→ EXERCISE INSTRUCTIONS
Below are the entries. Transcribe exactly the lines from the one with "H -1.384 0.641 25.792" through the one with "C -4.172 5.675 28.904", ends included, and leave out all others.

→ RECORDS FOR PROCESSING

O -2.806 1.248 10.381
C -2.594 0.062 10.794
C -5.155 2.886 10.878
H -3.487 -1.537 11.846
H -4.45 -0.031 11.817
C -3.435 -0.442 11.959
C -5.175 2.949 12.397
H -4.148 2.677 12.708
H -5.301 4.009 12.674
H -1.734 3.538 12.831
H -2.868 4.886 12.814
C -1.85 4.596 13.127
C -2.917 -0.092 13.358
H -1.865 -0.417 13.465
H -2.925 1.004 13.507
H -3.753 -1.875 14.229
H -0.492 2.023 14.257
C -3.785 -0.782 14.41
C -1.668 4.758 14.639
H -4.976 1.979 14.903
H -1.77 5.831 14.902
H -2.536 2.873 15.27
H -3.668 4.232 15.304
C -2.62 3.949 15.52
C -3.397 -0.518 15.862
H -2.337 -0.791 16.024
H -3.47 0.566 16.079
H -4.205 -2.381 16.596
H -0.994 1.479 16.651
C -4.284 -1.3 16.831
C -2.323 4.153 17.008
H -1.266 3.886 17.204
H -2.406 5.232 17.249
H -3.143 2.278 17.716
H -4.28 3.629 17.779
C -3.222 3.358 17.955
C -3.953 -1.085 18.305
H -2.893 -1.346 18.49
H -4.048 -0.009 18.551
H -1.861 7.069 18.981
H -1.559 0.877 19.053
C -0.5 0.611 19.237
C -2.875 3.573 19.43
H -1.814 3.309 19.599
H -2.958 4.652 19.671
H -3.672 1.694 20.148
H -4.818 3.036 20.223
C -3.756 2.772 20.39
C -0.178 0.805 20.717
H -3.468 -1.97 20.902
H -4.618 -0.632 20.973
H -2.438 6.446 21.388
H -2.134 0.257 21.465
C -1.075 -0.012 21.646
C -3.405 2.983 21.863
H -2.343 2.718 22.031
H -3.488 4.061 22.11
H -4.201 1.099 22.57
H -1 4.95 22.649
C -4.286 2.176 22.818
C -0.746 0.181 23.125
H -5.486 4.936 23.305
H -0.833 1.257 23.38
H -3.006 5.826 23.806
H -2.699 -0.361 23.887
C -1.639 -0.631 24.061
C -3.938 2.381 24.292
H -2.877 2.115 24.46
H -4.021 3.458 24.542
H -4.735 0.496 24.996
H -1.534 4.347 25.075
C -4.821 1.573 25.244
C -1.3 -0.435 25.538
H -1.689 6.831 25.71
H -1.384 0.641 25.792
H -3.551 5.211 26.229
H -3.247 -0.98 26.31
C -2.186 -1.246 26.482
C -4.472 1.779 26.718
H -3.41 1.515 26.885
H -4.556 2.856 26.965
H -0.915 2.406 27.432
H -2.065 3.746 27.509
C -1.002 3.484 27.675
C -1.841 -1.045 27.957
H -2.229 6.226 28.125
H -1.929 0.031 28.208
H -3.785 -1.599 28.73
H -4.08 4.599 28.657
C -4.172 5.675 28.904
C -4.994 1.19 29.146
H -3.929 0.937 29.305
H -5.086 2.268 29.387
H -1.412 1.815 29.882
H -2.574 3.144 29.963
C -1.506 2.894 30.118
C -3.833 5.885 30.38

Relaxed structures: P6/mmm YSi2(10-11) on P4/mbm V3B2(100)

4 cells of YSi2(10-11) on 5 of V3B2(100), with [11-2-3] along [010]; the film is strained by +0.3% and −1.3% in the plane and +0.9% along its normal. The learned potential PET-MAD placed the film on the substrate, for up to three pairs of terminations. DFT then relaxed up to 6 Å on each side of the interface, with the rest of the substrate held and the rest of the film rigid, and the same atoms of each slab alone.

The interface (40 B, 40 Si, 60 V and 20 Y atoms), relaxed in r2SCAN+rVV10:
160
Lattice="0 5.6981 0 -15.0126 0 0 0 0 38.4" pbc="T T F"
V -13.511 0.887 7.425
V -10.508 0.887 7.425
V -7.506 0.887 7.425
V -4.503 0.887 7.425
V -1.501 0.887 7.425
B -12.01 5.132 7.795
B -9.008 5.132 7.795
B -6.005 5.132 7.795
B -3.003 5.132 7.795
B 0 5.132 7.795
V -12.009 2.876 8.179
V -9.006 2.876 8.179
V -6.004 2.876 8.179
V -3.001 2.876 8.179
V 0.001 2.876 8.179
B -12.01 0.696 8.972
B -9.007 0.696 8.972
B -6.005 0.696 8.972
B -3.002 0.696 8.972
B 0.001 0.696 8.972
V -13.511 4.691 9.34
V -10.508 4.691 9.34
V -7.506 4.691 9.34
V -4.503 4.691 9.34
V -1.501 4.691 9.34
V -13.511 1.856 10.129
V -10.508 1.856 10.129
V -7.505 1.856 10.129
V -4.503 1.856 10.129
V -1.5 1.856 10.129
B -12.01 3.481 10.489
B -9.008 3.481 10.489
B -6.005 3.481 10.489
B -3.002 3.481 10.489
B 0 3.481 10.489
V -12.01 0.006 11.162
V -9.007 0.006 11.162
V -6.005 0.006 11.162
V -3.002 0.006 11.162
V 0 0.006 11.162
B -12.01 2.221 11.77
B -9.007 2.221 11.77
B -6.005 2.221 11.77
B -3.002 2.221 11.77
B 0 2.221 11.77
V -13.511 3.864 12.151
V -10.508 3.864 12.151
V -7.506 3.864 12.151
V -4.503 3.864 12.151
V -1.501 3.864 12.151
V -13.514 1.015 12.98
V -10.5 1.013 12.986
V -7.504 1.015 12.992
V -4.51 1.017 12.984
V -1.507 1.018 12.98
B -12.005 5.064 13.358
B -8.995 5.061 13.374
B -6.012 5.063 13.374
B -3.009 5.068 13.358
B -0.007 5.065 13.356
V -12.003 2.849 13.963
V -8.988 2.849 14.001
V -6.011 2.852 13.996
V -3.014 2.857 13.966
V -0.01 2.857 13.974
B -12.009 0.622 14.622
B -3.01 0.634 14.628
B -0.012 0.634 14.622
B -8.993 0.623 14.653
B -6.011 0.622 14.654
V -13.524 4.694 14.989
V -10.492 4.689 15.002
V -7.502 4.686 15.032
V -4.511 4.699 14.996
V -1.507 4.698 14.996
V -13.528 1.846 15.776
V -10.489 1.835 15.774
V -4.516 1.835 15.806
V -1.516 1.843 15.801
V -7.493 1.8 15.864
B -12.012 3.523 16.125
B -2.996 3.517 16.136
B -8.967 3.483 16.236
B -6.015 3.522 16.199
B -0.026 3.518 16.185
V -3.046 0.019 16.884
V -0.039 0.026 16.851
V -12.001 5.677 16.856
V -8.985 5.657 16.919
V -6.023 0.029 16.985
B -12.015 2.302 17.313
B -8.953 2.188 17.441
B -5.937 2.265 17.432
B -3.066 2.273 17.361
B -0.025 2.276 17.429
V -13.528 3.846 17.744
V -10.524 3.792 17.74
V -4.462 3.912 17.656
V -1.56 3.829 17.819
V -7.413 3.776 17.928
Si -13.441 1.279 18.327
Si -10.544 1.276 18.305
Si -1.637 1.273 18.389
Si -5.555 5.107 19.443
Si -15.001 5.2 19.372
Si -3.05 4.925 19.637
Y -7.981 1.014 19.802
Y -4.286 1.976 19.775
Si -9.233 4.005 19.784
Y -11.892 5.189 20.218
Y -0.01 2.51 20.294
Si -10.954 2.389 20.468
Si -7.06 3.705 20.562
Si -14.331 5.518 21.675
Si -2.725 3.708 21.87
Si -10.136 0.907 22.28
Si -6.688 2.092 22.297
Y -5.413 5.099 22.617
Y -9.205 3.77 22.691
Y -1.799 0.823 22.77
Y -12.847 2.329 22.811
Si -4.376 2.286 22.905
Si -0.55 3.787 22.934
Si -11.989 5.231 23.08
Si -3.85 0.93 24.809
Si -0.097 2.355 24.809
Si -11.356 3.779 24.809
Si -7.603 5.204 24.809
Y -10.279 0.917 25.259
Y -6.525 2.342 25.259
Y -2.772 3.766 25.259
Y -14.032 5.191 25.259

→ YOUR SOLUTION
H -1.384 0.641 25.792
H -3.551 5.211 26.229
H -3.247 -0.98 26.31
C -2.186 -1.246 26.482
C -4.472 1.779 26.718
H -3.41 1.515 26.885
H -4.556 2.856 26.965
H -0.915 2.406 27.432
H -2.065 3.746 27.509
C -1.002 3.484 27.675
C -1.841 -1.045 27.957
H -2.229 6.226 28.125
H -1.929 0.031 28.208
H -3.785 -1.599 28.73
H -4.08 4.599 28.657
C -4.172 5.675 28.904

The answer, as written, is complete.